> **Aim of the task**: Copy out all of the entries below without any change.

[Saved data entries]
# Values estimated by a neural network for materials that may not exist

We ran ML-DFT (r2SCAN) on Ca9Hf4AgPd2 in No. 123 and found that its average interband contribution to Im(ε) in the 800–2500 nm range is 37.
We ran ML-DFT (r2SCAN) on ScCu2Pd9 in P4/mmm and found that its Im ε_inter at ħω = 5 eV is 6.2.
We ran ML-hybrid DFT (HSE06) on the Mg_Ce defect in Cs2CeY2S6 in No. 12 (remark: further charges may be stable) and found that its (0/-) thermodynamic transition level below the conduction band edge is 1.6 eV.
When Na3LaMn4S12 in No. 6 is calculated with ML-r²SCAN+U, the plasma frequency along the direction where it is lowest is 0.7 eV.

> **Your response**:
# Values estimated by a neural network for materials that may not exist

We ran ML-DFT (r2SCAN) on Ca9Hf4AgPd2 in No. 123 and found that its average interband contribution to Im(ε) in the 800–2500 nm range is 37.
We ran ML-DFT (r2SCAN) on ScCu2Pd9 in P4/mmm and found that its Im ε_inter at ħω = 5 eV is 6.2.
We ran ML-hybrid DFT (HSE06) on the Mg_Ce defect in Cs2CeY2S6 in No. 12 (remark: further charges may be stable) and found that its (0/-) thermodynamic transition level below the conduction band edge is 1.6 eV.
When Na3LaMn4S12 in No. 6 is calculated with ML-r²SCAN+U, the plasma frequency along the direction where it is lowest is 0.7 eV.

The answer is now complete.